● What the task asks:
In the records below, find the line that contains "of 1 meV/GPa." and the line that contains "Ti2Ge2N5 (P-3m1) by", then retype exactly those two lines and every line between them.

###

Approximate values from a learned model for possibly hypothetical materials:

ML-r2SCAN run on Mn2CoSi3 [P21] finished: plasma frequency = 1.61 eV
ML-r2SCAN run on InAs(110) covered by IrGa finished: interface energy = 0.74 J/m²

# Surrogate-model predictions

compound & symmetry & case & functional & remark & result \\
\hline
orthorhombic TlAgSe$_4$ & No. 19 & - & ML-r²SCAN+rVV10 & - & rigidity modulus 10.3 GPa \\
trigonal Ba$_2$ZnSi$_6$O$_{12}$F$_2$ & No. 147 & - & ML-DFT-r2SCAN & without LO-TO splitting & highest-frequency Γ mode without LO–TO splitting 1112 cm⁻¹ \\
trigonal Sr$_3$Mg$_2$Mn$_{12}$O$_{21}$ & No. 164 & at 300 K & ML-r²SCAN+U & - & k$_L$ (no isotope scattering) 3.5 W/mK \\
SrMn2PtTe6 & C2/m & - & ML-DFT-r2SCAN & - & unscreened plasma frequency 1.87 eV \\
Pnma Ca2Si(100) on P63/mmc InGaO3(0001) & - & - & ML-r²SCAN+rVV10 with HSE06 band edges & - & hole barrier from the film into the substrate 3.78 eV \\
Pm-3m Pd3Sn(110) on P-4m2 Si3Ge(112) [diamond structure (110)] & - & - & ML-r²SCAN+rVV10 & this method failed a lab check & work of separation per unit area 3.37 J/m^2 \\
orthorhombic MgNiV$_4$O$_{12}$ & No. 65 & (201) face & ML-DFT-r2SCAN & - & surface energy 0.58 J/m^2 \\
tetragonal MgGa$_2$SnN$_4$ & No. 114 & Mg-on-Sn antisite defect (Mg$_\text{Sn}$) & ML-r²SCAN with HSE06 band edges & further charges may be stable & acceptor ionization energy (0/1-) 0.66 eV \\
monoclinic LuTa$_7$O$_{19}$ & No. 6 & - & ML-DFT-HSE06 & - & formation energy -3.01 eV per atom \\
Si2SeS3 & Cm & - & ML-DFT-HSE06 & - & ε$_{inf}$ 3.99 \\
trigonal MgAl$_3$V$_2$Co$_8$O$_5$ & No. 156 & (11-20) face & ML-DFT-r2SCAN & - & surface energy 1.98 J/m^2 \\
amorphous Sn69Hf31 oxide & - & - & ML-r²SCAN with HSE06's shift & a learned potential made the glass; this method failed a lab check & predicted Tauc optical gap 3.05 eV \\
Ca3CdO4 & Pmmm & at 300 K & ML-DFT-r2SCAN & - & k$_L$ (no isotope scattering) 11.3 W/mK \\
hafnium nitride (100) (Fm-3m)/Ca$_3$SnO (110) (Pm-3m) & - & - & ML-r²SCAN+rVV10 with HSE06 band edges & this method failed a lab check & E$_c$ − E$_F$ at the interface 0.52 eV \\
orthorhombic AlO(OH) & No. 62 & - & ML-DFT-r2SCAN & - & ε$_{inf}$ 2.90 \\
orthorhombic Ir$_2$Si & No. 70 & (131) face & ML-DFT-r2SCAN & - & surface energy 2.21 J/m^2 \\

###

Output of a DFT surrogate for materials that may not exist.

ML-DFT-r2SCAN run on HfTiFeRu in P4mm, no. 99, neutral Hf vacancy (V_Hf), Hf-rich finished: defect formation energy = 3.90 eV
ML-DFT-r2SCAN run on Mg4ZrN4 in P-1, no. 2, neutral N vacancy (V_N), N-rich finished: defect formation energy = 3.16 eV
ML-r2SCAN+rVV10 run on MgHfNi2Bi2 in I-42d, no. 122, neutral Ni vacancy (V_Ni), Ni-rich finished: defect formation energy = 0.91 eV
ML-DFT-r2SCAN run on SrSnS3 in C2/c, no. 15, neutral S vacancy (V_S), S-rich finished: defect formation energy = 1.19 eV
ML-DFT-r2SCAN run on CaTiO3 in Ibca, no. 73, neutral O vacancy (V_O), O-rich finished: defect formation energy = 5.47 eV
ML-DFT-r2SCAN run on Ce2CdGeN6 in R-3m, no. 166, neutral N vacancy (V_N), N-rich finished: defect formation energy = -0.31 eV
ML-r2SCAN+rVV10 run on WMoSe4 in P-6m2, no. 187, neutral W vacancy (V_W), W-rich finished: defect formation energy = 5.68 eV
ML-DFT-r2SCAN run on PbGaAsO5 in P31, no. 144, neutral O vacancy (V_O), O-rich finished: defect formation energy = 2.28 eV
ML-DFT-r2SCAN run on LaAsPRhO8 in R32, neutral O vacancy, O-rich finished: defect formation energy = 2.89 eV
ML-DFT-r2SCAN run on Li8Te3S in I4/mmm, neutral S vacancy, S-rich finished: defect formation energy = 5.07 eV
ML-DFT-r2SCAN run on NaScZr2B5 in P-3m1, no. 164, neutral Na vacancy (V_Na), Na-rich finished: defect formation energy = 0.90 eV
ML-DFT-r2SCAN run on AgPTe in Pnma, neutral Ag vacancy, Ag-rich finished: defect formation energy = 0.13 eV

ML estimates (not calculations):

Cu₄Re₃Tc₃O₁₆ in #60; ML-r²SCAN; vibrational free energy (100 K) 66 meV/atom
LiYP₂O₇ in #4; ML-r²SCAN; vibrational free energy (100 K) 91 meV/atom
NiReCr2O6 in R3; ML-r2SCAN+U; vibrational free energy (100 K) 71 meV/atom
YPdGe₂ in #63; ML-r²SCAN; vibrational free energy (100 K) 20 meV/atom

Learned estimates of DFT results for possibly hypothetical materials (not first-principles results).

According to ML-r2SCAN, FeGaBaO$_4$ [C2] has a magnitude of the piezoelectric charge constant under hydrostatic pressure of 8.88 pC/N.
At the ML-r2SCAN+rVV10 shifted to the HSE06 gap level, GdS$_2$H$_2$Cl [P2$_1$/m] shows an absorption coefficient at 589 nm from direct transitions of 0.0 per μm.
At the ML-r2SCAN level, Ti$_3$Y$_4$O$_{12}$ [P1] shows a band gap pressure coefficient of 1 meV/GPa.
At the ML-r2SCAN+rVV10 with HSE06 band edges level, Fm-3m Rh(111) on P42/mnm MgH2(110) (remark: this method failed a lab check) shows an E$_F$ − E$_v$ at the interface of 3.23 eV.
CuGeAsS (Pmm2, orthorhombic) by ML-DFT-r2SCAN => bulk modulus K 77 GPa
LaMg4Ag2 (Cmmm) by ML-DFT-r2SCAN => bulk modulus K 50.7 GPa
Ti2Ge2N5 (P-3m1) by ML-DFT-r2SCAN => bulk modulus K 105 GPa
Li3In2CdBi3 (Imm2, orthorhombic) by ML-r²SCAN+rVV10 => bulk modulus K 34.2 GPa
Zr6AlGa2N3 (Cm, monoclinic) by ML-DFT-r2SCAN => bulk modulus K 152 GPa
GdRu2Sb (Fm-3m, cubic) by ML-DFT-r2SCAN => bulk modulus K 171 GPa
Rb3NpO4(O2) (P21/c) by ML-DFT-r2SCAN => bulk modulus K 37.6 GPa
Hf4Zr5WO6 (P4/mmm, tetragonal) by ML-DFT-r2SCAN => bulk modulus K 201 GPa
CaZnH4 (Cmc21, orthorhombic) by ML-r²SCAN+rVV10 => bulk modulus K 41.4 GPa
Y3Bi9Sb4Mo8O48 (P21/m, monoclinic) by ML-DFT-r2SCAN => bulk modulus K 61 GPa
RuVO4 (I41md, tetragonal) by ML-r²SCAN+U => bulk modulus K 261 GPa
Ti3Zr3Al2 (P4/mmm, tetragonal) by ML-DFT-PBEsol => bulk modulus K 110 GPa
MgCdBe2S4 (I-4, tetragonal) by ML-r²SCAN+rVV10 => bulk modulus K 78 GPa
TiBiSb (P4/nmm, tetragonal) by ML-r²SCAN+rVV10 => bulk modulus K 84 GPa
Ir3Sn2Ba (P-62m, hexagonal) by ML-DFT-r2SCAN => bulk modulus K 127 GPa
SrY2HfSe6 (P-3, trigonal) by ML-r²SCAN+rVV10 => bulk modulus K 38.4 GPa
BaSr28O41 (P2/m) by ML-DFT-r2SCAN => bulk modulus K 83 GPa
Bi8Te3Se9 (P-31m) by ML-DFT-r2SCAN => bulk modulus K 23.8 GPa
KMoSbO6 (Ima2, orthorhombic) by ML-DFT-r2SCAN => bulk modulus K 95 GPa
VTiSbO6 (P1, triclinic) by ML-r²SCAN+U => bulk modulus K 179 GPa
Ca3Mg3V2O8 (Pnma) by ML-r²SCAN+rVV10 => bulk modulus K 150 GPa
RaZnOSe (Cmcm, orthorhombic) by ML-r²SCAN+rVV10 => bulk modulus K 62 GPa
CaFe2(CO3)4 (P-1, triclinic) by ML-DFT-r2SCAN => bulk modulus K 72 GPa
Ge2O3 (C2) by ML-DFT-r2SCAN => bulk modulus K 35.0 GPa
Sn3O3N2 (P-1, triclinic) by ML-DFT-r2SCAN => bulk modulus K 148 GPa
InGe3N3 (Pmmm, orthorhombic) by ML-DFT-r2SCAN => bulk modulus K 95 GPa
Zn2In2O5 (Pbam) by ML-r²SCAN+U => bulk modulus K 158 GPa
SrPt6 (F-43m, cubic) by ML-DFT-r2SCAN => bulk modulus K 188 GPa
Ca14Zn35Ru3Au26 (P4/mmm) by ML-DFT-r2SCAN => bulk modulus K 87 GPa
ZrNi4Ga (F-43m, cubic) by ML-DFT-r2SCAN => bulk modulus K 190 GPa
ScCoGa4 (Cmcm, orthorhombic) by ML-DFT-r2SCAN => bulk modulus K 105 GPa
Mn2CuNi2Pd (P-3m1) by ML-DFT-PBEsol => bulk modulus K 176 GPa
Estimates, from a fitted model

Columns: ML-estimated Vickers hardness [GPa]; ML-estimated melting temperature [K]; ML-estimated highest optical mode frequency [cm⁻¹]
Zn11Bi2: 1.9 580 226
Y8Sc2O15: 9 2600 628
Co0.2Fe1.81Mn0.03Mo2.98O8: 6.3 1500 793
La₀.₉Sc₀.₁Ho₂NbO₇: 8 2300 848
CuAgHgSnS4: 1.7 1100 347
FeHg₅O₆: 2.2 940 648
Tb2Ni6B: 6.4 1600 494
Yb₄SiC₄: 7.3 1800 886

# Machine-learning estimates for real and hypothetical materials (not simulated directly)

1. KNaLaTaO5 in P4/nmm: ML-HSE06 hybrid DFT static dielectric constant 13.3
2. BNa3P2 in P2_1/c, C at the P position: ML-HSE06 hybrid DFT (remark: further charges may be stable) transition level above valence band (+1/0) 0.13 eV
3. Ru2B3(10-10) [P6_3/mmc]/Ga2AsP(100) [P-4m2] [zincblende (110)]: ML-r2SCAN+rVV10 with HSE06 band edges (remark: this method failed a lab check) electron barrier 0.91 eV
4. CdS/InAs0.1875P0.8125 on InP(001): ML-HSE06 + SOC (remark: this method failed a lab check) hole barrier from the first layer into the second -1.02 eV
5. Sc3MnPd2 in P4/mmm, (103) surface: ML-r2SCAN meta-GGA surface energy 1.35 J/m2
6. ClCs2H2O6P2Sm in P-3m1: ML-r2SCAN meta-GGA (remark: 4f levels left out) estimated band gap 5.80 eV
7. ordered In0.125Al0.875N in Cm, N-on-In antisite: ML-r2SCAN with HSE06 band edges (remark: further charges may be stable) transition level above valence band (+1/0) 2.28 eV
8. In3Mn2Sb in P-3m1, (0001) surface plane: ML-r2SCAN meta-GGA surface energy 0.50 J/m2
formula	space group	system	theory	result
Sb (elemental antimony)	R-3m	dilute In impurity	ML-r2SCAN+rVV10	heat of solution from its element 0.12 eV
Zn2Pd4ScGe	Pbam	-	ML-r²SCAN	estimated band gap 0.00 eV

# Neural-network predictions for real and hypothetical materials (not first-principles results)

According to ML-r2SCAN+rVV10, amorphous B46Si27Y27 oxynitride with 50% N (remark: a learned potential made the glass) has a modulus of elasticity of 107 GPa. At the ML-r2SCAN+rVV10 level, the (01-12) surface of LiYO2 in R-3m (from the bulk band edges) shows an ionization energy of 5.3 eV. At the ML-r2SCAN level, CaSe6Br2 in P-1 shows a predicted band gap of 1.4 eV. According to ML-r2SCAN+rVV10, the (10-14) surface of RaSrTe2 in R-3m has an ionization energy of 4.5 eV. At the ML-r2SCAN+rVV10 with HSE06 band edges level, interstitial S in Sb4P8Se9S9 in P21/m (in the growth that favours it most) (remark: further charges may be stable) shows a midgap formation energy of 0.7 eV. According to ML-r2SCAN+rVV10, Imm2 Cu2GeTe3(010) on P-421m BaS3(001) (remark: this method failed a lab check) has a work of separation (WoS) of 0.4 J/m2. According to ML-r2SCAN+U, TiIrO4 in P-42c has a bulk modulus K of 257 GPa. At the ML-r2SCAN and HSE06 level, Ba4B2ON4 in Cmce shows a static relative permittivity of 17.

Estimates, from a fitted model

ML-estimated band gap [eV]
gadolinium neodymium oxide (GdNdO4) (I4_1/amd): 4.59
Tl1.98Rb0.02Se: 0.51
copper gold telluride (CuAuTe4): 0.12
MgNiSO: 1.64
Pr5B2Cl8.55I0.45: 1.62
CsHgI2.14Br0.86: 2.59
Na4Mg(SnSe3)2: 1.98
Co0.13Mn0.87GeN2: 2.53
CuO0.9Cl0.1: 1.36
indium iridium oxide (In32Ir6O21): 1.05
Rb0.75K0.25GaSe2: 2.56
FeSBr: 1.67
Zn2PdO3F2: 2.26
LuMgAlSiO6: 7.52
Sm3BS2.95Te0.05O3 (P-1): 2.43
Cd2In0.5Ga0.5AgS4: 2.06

###

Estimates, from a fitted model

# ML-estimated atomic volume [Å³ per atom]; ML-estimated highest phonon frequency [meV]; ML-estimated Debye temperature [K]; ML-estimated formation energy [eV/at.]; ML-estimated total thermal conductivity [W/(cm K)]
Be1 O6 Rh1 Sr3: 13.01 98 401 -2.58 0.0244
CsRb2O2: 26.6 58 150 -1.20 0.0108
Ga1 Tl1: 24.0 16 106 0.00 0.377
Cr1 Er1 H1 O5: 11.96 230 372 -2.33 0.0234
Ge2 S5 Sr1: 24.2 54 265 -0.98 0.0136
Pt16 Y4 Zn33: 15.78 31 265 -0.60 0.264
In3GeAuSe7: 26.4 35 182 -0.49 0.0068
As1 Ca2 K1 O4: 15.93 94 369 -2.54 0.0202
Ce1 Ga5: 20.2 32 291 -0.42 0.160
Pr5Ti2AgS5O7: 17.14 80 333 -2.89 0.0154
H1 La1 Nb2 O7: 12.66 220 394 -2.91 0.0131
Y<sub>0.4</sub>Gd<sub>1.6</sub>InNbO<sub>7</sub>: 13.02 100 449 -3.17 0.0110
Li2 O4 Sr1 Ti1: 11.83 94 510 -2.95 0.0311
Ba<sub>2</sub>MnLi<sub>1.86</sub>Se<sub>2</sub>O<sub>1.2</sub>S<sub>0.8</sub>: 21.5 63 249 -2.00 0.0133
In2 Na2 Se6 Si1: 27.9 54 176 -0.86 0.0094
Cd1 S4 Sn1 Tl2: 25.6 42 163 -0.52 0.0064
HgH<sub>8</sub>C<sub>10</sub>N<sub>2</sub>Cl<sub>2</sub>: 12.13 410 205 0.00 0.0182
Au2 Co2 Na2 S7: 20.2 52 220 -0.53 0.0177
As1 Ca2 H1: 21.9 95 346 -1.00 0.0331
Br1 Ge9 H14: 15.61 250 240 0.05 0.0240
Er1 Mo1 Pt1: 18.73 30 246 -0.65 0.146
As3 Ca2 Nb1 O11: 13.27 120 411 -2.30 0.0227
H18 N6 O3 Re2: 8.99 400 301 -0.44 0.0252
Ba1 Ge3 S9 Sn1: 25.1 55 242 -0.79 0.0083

###

● Result:
At the ML-r2SCAN level, Ti$_3$Y$_4$O$_{12}$ [P1] shows a band gap pressure coefficient of 1 meV/GPa.
At the ML-r2SCAN+rVV10 with HSE06 band edges level, Fm-3m Rh(111) on P42/mnm MgH2(110) (remark: this method failed a lab check) shows an E$_F$ − E$_v$ at the interface of 3.23 eV.
CuGeAsS (Pmm2, orthorhombic) by ML-DFT-r2SCAN => bulk modulus K 77 GPa
LaMg4Ag2 (Cmmm) by ML-DFT-r2SCAN => bulk modulus K 50.7 GPa
Ti2Ge2N5 (P-3m1) by ML-DFT-r2SCAN => bulk modulus K 105 GPa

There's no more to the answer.